• Work to complete
Repeat all of the entries, please, keeping each line exact.

• Source records

Calculated properties

C₂GeInTi₄ (P6̄m2) by r2SCAN → CIE 1976 lightness 76, a* coordinate in CIELAB color space -2, b* 6, C* (CIELAB color) 7
SrCu4Sn2 (I4/mcm) by r2SCAN → unscreened Drude plasma frequency ħω_p 4.80 eV, smallest principal value of unscreened ħω_p 4.71 eV, lowest-energy plasmon 13.10 eV, solar absorptance of an opaque sample 44 %, VLT (10 nm film) 25 %, spectral width of the indefinite-permittivity range 0.00 eV
AuCa₂Pt (Amm2) by r2SCAN → platinum 5d occupation number per atom 9.5, mean energy of the filled platinum 5d states measured from the Fermi level -2.60 eV, gold 5d occupation number per atom 9.8, mean energy of the filled gold 5d states measured from the Fermi level -4.99 eV
Au₂Mg (Cmcm) by r2SCAN → average interband contribution to Im(ε) in the 800–2500 nm range 25
LiHgPaCl6 (P-31c) by HSE06 → calculated direct band gap 2.02 eV, bandgap calculated with spin–orbit coupling (SOC) 1.86 eV, calculated direct band gap with SOC 1.86 eV
Fe₆GaV₅ (Immm) by r2SCAN → average Bader volume of V 10.5 Å^3, average Bader volume of Fe 14.1 Å^3, average Bader volume of Ga 14.4 Å^3
N₄NbTi₄ (I4/m) by r2SCAN → bulk modulus K 264 GPa
Tm2H2BrCl3 (P3m1) by r²SCAN+rVV10 → m_e* (∥ ab) 0.68 m₀, effective electron mass in the c direction 7.1 m₀
IrNiY₂Zn (Imm2) by r2SCAN → yttrium 4d occupation number per atom 2.2, mean energy of the filled yttrium 4d states measured from the Fermi level -2.49 eV, nickel 3d occupation number per atom 8.9, mean energy of the filled nickel 3d states measured from the Fermi level -1.87 eV, iridium 5d occupation number per atom 8.2, mean energy of the filled iridium 5d states measured from the Fermi level -2.72 eV
Ba₂O₄V (P2₁/c) by r²SCAN+U → asymptotic Curie temperature 1.2 K
Cu2PdSiSe4 (I-42m) by r2SCAN → bulk modulus K 75 GPa
CaSe₂Te (P4/mmm) by r²SCAN+rVV10 → mean Bader charge on calcium atoms 1.52 e, mean Bader charge on tellurium atoms 0.25 e, mean Bader charge on selenium atoms -0.89 e
Cr₂O₈PaRb (C2/m) by r2SCAN → energy above the convex hull 113 meV per atom, cohesive energy of the solid 5.56 eV atom⁻¹, density 4.06 g/cm^3, formation energy with SOC -2.504 eV atom⁻¹
Cu2AuZn (Pmm2) by r2SCAN → mean Bader charge on copper atoms 0.07 e, mean Bader charge on gold atoms -0.55 e, mean Bader charge on zinc atoms 0.40 e
AgSbSe₃Sn (P2₁/m) by r²SCAN+rVV10 → calculated energy gap 0.67 eV
GaRh₂Y₂ (Immm) by r2SCAN → average Bader volume of Y 15.7 Å^3, average Bader volume of Rh 24.9 Å^3, average Bader volume of Ga 18.6 Å^3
DFT results

With MS1, we obtain for AlAsRb [C2/m] a mean electron effective mass of 0.40 m_e. With v2-sregTM, we obtain for Al₂MgS₂Se₂ [C2] ((1,1) superlattice) a mean electron effective mass of 0.44 m_e. Calculations on Mg₂Pb₂Se₃Sn₂Te₃ [Pc] ((2,2) superlattice) with GGA-PBEsol (remark: doubtful: the gap is so narrow that the bands may be inverted) yield a mean electron effective mass of 0.25 m_e. With r²SCAN, we obtain for BaKSb [P6₃/mmc] a mean electron effective mass of 0.32 m_e. With MS0, we obtain for AsInK [C2/m] (remark: doubtful) a mean electron effective mass of 0.19 m_e. Calculations on Cd₃Mg₃SSeTe₄ [Cm] ((1,1) superlattice) with HLE16 yield a mean electron effective mass of 0.23 m_e. Calculations on AuO₂Y [P6₃/mmc] with GGA-PBEsol yield a mean electron effective mass of 0.43 m_e. Calculations on Au₂GaHf₂In [R3m] ((1,1) superlattice) with LDA yield a mean electron effective mass of 0.34 m_e. With rev-vdW-DF2, we obtain for Pb2Sn2TeSSe2 [Cm] (1 + 1 superlattice) a mean electron effective mass of 0.20 m_e. With rSCAN, we obtain for SrCaO2 [R-3m] (1 + 1 superlattice) a mean electron effective mass of 0.54 m_e. Calculations on Cl₂Cu₂IRb [P2₁/m] with r²SCAN yield a mean electron effective mass of 0.41 m_e. With SCAN, we obtain for K2Au4AsP [I-4] (1 + 1 superlattice) a mean electron effective mass of 0.30 m_e. With mBJ, we obtain for AgCdRbSe₂ [I4̄m2] a mean electron effective mass of 0.28 m_e.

First-principles data

r²SCAN+U+rVV10 run on monoclinic Cs3NiBr5 [C2/m] finished: net magnetic moment = 0.22 μB per atom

• Reply to the task
Calculated properties

C₂GeInTi₄ (P6̄m2) by r2SCAN → CIE 1976 lightness 76, a* coordinate in CIELAB color space -2, b* 6, C* (CIELAB color) 7
SrCu4Sn2 (I4/mcm) by r2SCAN → unscreened Drude plasma frequency ħω_p 4.80 eV, smallest principal value of unscreened ħω_p 4.71 eV, lowest-energy plasmon 13.10 eV, solar absorptance of an opaque sample 44 %, VLT (10 nm film) 25 %, spectral width of the indefinite-permittivity range 0.00 eV
AuCa₂Pt (Amm2) by r2SCAN → platinum 5d occupation number per atom 9.5, mean energy of the filled platinum 5d states measured from the Fermi level -2.60 eV, gold 5d occupation number per atom 9.8, mean energy of the filled gold 5d states measured from the Fermi level -4.99 eV
Au₂Mg (Cmcm) by r2SCAN → average interband contribution to Im(ε) in the 800–2500 nm range 25
LiHgPaCl6 (P-31c) by HSE06 → calculated direct band gap 2.02 eV, bandgap calculated with spin–orbit coupling (SOC) 1.86 eV, calculated direct band gap with SOC 1.86 eV
Fe₆GaV₅ (Immm) by r2SCAN → average Bader volume of V 10.5 Å^3, average Bader volume of Fe 14.1 Å^3, average Bader volume of Ga 14.4 Å^3
N₄NbTi₄ (I4/m) by r2SCAN → bulk modulus K 264 GPa
Tm2H2BrCl3 (P3m1) by r²SCAN+rVV10 → m_e* (∥ ab) 0.68 m₀, effective electron mass in the c direction 7.1 m₀
IrNiY₂Zn (Imm2) by r2SCAN → yttrium 4d occupation number per atom 2.2, mean energy of the filled yttrium 4d states measured from the Fermi level -2.49 eV, nickel 3d occupation number per atom 8.9, mean energy of the filled nickel 3d states measured from the Fermi level -1.87 eV, iridium 5d occupation number per atom 8.2, mean energy of the filled iridium 5d states measured from the Fermi level -2.72 eV
Ba₂O₄V (P2₁/c) by r²SCAN+U → asymptotic Curie temperature 1.2 K
Cu2PdSiSe4 (I-42m) by r2SCAN → bulk modulus K 75 GPa
CaSe₂Te (P4/mmm) by r²SCAN+rVV10 → mean Bader charge on calcium atoms 1.52 e, mean Bader charge on tellurium atoms 0.25 e, mean Bader charge on selenium atoms -0.89 e
Cr₂O₈PaRb (C2/m) by r2SCAN → energy above the convex hull 113 meV per atom, cohesive energy of the solid 5.56 eV atom⁻¹, density 4.06 g/cm^3, formation energy with SOC -2.504 eV atom⁻¹
Cu2AuZn (Pmm2) by r2SCAN → mean Bader charge on copper atoms 0.07 e, mean Bader charge on gold atoms -0.55 e, mean Bader charge on zinc atoms 0.40 e
AgSbSe₃Sn (P2₁/m) by r²SCAN+rVV10 → calculated energy gap 0.67 eV
GaRh₂Y₂ (Immm) by r2SCAN → average Bader volume of Y 15.7 Å^3, average Bader volume of Rh 24.9 Å^3, average Bader volume of Ga 18.6 Å^3
DFT results

With MS1, we obtain for AlAsRb [C2/m] a mean electron effective mass of 0.40 m_e. With v2-sregTM, we obtain for Al₂MgS₂Se₂ [C2] ((1,1) superlattice) a mean electron effective mass of 0.44 m_e. Calculations on Mg₂Pb₂Se₃Sn₂Te₃ [Pc] ((2,2) superlattice) with GGA-PBEsol (remark: doubtful: the gap is so narrow that the bands may be inverted) yield a mean electron effective mass of 0.25 m_e. With r²SCAN, we obtain for BaKSb [P6₃/mmc] a mean electron effective mass of 0.32 m_e. With MS0, we obtain for AsInK [C2/m] (remark: doubtful) a mean electron effective mass of 0.19 m_e. Calculations on Cd₃Mg₃SSeTe₄ [Cm] ((1,1) superlattice) with HLE16 yield a mean electron effective mass of 0.23 m_e. Calculations on AuO₂Y [P6₃/mmc] with GGA-PBEsol yield a mean electron effective mass of 0.43 m_e. Calculations on Au₂GaHf₂In [R3m] ((1,1) superlattice) with LDA yield a mean electron effective mass of 0.34 m_e. With rev-vdW-DF2, we obtain for Pb2Sn2TeSSe2 [Cm] (1 + 1 superlattice) a mean electron effective mass of 0.20 m_e. With rSCAN, we obtain for SrCaO2 [R-3m] (1 + 1 superlattice) a mean electron effective mass of 0.54 m_e. Calculations on Cl₂Cu₂IRb [P2₁/m] with r²SCAN yield a mean electron effective mass of 0.41 m_e. With SCAN, we obtain for K2Au4AsP [I-4] (1 + 1 superlattice) a mean electron effective mass of 0.30 m_e. With mBJ, we obtain for AgCdRbSe₂ [I4̄m2] a mean electron effective mass of 0.28 m_e.

First-principles data

r²SCAN+U+rVV10 run on monoclinic Cs3NiBr5 [C2/m] finished: net magnetic moment = 0.22 μB per atom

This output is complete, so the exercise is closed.